*PROBLEM DETAILS*: Within the data that follows, set down exactly the lines from the one containing "ML-estimated HSE run on indium(III)" through the one containing "estimated HSE run on monoclinic", both ends included.

*THE DATA*:
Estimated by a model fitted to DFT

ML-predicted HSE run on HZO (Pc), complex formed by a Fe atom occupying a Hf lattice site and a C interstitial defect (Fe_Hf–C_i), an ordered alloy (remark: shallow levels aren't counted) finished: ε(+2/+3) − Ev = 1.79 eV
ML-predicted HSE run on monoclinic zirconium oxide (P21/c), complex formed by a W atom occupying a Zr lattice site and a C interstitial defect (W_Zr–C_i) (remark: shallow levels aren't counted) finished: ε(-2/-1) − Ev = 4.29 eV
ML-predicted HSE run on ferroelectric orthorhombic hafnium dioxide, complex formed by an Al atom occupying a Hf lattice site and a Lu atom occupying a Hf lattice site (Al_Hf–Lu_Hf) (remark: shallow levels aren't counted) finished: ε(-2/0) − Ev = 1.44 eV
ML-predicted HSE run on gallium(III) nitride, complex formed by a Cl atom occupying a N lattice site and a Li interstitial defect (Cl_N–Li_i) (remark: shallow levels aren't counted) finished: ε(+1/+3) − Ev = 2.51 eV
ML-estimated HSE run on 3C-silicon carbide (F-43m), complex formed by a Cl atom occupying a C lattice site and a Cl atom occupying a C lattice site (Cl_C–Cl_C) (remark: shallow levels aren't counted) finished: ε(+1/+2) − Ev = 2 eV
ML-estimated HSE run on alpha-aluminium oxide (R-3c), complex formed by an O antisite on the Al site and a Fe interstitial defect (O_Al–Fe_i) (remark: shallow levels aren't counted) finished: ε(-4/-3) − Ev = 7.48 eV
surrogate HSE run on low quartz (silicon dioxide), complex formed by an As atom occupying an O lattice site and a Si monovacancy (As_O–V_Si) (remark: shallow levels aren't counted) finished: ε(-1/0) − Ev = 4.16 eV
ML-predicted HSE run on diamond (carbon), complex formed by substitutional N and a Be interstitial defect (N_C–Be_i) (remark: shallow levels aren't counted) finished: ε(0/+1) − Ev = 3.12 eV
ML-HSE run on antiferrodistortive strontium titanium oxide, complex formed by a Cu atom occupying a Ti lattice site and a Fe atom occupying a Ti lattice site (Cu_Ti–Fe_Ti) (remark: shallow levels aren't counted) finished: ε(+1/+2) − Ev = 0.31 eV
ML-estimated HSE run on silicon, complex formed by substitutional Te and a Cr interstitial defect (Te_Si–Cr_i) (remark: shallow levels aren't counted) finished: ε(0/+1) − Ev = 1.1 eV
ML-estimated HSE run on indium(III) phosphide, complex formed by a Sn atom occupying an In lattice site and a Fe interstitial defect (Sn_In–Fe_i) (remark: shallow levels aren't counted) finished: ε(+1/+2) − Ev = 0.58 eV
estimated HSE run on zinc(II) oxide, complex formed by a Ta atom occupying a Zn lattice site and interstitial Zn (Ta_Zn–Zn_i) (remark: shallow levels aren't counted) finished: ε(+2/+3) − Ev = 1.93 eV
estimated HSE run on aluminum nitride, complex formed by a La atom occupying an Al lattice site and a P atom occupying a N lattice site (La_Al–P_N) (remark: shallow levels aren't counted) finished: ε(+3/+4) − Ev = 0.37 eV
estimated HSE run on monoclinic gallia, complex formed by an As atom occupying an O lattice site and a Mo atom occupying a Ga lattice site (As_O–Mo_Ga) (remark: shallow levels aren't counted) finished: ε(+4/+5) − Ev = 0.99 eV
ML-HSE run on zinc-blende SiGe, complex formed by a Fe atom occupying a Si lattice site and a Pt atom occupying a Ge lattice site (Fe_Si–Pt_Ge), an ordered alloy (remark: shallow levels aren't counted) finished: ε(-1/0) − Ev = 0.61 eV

*TASK RESPONSE*:
ML-estimated HSE run on indium(III) phosphide, complex formed by a Sn atom occupying an In lattice site and a Fe interstitial defect (Sn_In–Fe_i) (remark: shallow levels aren't counted) finished: ε(+1/+2) − Ev = 0.58 eV
estimated HSE run on zinc(II) oxide, complex formed by a Ta atom occupying a Zn lattice site and interstitial Zn (Ta_Zn–Zn_i) (remark: shallow levels aren't counted) finished: ε(+2/+3) − Ev = 1.93 eV
estimated HSE run on aluminum nitride, complex formed by a La atom occupying an Al lattice site and a P atom occupying a N lattice site (La_Al–P_N) (remark: shallow levels aren't counted) finished: ε(+3/+4) − Ev = 0.37 eV
estimated HSE run on monoclinic gallia, complex formed by an As atom occupying an O lattice site and a Mo atom occupying a Ga lattice site (As_O–Mo_Ga) (remark: shallow levels aren't counted) finished: ε(+4/+5) − Ev = 0.99 eV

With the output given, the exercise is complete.